**Exercise:**
Below are records to be output exactly, every one of them.

*** Exercise data ***

According to ML-DD-RSH-CAM with spin-orbit coupling, Mg3Zn12SnS16 (I-4m2) has a predicted band gap E_g of 2.0 eV.
According to ML-r2SCAN, La3Cu3Ag (C2/m, monoclinic) has a ħω_p of 2.6 eV.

intermetallic ZnCr8Fe4Sn3 (space group #123)
functional: ML-r²SCAN
plasmonic quality −ε1/ε2 at 633 nm: 0.01

Y2GeFe (space group R3m)
functional: ML-r2SCAN+rVV10
interband ε2 (5 eV): 7.24

intermetallic Ta4AlIr (space group #65)
functional: ML-r²SCAN
density: 15.6 g/cm³

Cu4AsSn (space group F-43m)
functional: ML-r²SCAN
cohesive energy with spin-orbit coupling: 3.48 eV/atom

***

**Answer area:**
According to ML-DD-RSH-CAM with spin-orbit coupling, Mg3Zn12SnS16 (I-4m2) has a predicted band gap E_g of 2.0 eV.
According to ML-r2SCAN, La3Cu3Ag (C2/m, monoclinic) has a ħω_p of 2.6 eV.

intermetallic ZnCr8Fe4Sn3 (space group #123)
functional: ML-r²SCAN
plasmonic quality −ε1/ε2 at 633 nm: 0.01

Y2GeFe (space group R3m)
functional: ML-r2SCAN+rVV10
interband ε2 (5 eV): 7.24

intermetallic Ta4AlIr (space group #65)
functional: ML-r²SCAN
density: 15.6 g/cm³

Cu4AsSn (space group F-43m)
functional: ML-r²SCAN
cohesive energy with spin-orbit coupling: 3.48 eV/atom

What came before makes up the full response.